When you reach the line that contains "[HSE06+BSE] SrPbLaTaO6 (space" in the data below, start reproducing lines exactly, and stop after the line that contains "[r²SCAN] MgZn3S2Se2 (space".

Task material below:

[PBE0+SOC] BaWS4 (space group I41/a): lowest optical phonon at the zone centre (negative if imaginary) = 10.13 cm⁻¹
[PBEsol] MgCdInBi (space group Pmmm), under uniaxial strain of -2.4% in the [001] direction, other dimensions fixed (remark: without LO-TO splitting): top optical phonon = 182 cm-1
[HSE06] c-Zr3N4: calculated band gap = 1.6 eV; vs experiment: band gap = 1.6 eV (cubic Th3P4 type, direct; spectroscopy combined with theory, soft X-ray spectroscopy)
[PBEsol] Rb2NaLiS2 (space group P-4m2): lattice constant a = 4.536 Å, lattice constant c = 7.349 Å, density = 2.910 g/cm³, mean distance to the nearest neighbour = 2.914 Å
[HSE06+BSE] SrPbLaTaO6 (space group Cm) (remark: doubtful): binding energy of the lowest direct exciton = 0.521 eV, energy of the lowest bright exciton = 4.107 eV, refractive index at 589 nm with excitons = 2.379
[HSEsol] spinel TiS2: lowest optical phonon at the zone centre (negative if imaginary) = -79.61 cm⁻¹
[r²SCAN] MgZn3S2Se2 (space group P3m1), lattice parameters set to CdZn3S2Se2 values: mean distance to the nearest neighbour = 2.410 Å, mean distance from the Mg site to its 4 nearest neighbours = 2.491 Å
[PBEsol+U] ZnHfO3 (space group R-3): calculated band gap = 4.1 eV
[BEEF-vdW] Sr2CaPbTe4 (space group P2/m): energy of formation = -1.4 eV/atom
[LDA] Mg2CdZnTe4 (space group I-4): volume = 32 Å³/atom
[LDA] MgSbSe2I (space group C2/m): energy of formation = -0.8 eV/atom
[HSE06] NiCu (space group Pm-3m): energy of formation = 0.2 eV/atom
[r²SCAN] ScCu2Sn3 (space group P6/mmm), on the lattice of ScCu2Al3: mean distance to the nearest neighbour = 2.581 Å, mean distance from the Sn site to its 8 nearest neighbours = 2.548 Å
[PBEsol] Mg2SnPbS2Se2 (space group Cm), -1% uniaxial deformation along [001]: lowest optical phonon at the zone centre (negative if imaginary) = 54.92 cm⁻¹
[PBEsol] MgScCu (space group Cmcm): density of states within about 0.2 eV of the Fermi level = 0.743 states/eV per atom, shear modulus (Hill average) = 26.63 GPa, Young's modulus (Hill average) = 71.31 GPa, Drude plasma energy (mean over directions) = 4.563 eV, Drude plasma energy (in the basal plane) = 4.217 eV, Drude plasma energy (along c) = 5.186 eV
[PBEsol+DMFT] V3S3SeTe2 (space group Cm): calculated band gap = 0.0 eV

End of Task material.

Answer to the exercise.
[HSE06+BSE] SrPbLaTaO6 (space group Cm) (remark: doubtful): binding energy of the lowest direct exciton = 0.521 eV, energy of the lowest bright exciton = 4.107 eV, refractive index at 589 nm with excitons = 2.379
[HSEsol] spinel TiS2: lowest optical phonon at the zone centre (negative if imaginary) = -79.61 cm⁻¹
[r²SCAN] MgZn3S2Se2 (space group P3m1), lattice parameters set to CdZn3S2Se2 values: mean distance to the nearest neighbour = 2.410 Å, mean distance from the Mg site to its 4 nearest neighbours = 2.491 Å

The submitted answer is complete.